• _WORK REQUEST_
Each line from the one containing "InBSb2 (space group" to the end of the entries below must be restated exactly, and no other line should appear.

• _RECORDED DATA_
DFT results

When dissociative ionization of gaseous W(C₂H₄)(CO)₅ by electron impact to give W(C₂H₄)(CO)₄ + CO⁺ + 2 e⁻ is calculated with r²SCAN-D4//ωB97X-D3(BJ) (remark: not checked against measurements), the thermodynamic threshold (T = 0 K) is 15.55 eV.

When orthorhombic zirconium disilicide (ZrSi₂) in Cmcm, no. 63 (0.2 at.% excess Si) is calculated with r²SCAN + transition-state theory with r²SCAN vibrations (remark: this method missed its lab check on diffusion in compounds; a lower path may exist), the activation energy for net-transport (non-tracer) diffusion of Zr along the c axis at 300 °C is 4.15 eV, the log10 D_Zr (cm²/s) at 100 °C, ∥ c, net transport, not tracer is -56.6, the log10 D_Zr (cm²/s) at 300 °C, ∥ c, net transport, not tracer is -37.0, the log10 D_Zr (cm²/s) at 400 °C, ∥ c, net transport, not tracer is -31.6, the frequency factor D_0 for net transport of zirconium along c, as distinct from tracer diffusion is 0.3 cm²/s and the activation volume for net-transport (non-tracer) diffusion of Zr along the c axis is 1.14 atomic volumes.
Simulation summary

SnZrSrBaO6 (space group Pmmm, orthorhombic), (1,1) superlattice / GGA-PBE / density 6.052 g/cm3 / mean NN distance 2.254 Å / a 4.194 Å / unit-cell edge length b 5.886 Å / unit cell dimension c 5.900 Å / mean nearest-neighbour (NN) distance of barium for a coordination number of 12 2.966 Å
Heusler InMnCu2 / revPBE (remark: doubtful: it includes the strain energy of another functional's geometry) / heat of formation 0.08 eV/atom
Rh2YLaAs2 (space group Pmm2, orthorhombic), (2,2) superlattice / r²SCAN / average volume per atom 21.0 Å³/atom
InBSb2 (space group P-4m2) / HSE / computed band gap E_g 0.00 eV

{"formula": "HfZrSnTe6", "sg": "P3m1", "case": "under biaxial strain of -0.8% in the (11-20) plane", "xc": "HSE06", "computed band gap E_g [eV]": 0.00}
{"formula": "SrCaO2", "sg": "R-3m", "xc": "r2SCAN", "directional harmonic mean hole mass ⟨1/m_h*⟩⁻¹ [m0]": 0.881}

• _RESPONSE FOR THIS EXERCISE_
InBSb2 (space group P-4m2) / HSE / computed band gap E_g 0.00 eV

{"formula": "HfZrSnTe6", "sg": "P3m1", "case": "under biaxial strain of -0.8% in the (11-20) plane", "xc": "HSE06", "computed band gap E_g [eV]": 0.00}
{"formula": "SrCaO2", "sg": "R-3m", "xc": "r2SCAN", "directional harmonic mean hole mass ⟨1/m_h*⟩⁻¹ [m0]": 0.881}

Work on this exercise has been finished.